#### [PROBLEM DETAILS]
Provide again, from the entries below, every line from the one containing "0.96 J m-2 |" through the one containing "gap 2.62 eV |", exactly as written, and no other line.

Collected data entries
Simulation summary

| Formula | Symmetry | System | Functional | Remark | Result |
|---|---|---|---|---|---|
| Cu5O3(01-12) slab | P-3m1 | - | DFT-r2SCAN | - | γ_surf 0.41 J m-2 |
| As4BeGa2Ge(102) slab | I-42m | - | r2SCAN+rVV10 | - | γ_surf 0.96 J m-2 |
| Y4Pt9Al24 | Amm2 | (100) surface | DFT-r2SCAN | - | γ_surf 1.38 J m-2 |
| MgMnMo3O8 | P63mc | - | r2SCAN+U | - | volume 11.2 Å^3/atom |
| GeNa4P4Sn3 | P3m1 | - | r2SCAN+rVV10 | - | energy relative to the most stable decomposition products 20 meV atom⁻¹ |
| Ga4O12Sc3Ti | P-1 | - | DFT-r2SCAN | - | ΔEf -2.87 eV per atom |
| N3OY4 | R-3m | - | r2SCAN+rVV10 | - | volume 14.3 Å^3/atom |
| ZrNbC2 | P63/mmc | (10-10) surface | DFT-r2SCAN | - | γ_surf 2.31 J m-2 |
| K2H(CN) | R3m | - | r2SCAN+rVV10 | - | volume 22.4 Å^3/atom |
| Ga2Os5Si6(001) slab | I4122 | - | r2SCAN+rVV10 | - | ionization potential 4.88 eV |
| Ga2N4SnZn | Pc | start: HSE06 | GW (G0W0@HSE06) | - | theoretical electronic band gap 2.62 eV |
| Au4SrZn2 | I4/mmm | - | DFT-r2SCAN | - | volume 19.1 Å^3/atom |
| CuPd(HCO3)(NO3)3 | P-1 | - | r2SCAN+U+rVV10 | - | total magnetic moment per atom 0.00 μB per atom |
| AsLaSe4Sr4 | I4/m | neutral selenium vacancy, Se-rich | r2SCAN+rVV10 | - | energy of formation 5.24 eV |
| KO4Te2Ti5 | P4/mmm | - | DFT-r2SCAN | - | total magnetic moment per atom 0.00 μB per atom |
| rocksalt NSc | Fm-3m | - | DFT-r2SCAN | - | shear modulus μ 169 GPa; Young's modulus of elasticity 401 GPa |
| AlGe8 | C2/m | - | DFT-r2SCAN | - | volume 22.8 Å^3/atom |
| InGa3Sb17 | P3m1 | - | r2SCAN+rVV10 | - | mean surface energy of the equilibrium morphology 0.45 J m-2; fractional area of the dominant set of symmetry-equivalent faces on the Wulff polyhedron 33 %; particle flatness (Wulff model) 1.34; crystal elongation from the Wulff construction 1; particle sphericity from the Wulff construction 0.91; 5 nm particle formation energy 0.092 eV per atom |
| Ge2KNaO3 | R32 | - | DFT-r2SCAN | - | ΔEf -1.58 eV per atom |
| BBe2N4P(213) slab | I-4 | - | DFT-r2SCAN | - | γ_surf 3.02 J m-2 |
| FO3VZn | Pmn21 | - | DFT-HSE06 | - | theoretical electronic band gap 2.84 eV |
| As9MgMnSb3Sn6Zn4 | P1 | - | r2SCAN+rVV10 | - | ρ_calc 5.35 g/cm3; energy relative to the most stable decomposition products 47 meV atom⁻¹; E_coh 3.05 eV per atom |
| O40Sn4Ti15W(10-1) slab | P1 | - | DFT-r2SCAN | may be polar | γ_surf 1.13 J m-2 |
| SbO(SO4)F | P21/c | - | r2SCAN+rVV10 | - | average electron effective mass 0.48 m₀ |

#### [EXERCISE ANSWER]
| As4BeGa2Ge(102) slab | I-42m | - | r2SCAN+rVV10 | - | γ_surf 0.96 J m-2 |
| Y4Pt9Al24 | Amm2 | (100) surface | DFT-r2SCAN | - | γ_surf 1.38 J m-2 |
| MgMnMo3O8 | P63mc | - | r2SCAN+U | - | volume 11.2 Å^3/atom |
| GeNa4P4Sn3 | P3m1 | - | r2SCAN+rVV10 | - | energy relative to the most stable decomposition products 20 meV atom⁻¹ |
| Ga4O12Sc3Ti | P-1 | - | DFT-r2SCAN | - | ΔEf -2.87 eV per atom |
| N3OY4 | R-3m | - | r2SCAN+rVV10 | - | volume 14.3 Å^3/atom |
| ZrNbC2 | P63/mmc | (10-10) surface | DFT-r2SCAN | - | γ_surf 2.31 J m-2 |
| K2H(CN) | R3m | - | r2SCAN+rVV10 | - | volume 22.4 Å^3/atom |
| Ga2Os5Si6(001) slab | I4122 | - | r2SCAN+rVV10 | - | ionization potential 4.88 eV |
| Ga2N4SnZn | Pc | start: HSE06 | GW (G0W0@HSE06) | - | theoretical electronic band gap 2.62 eV |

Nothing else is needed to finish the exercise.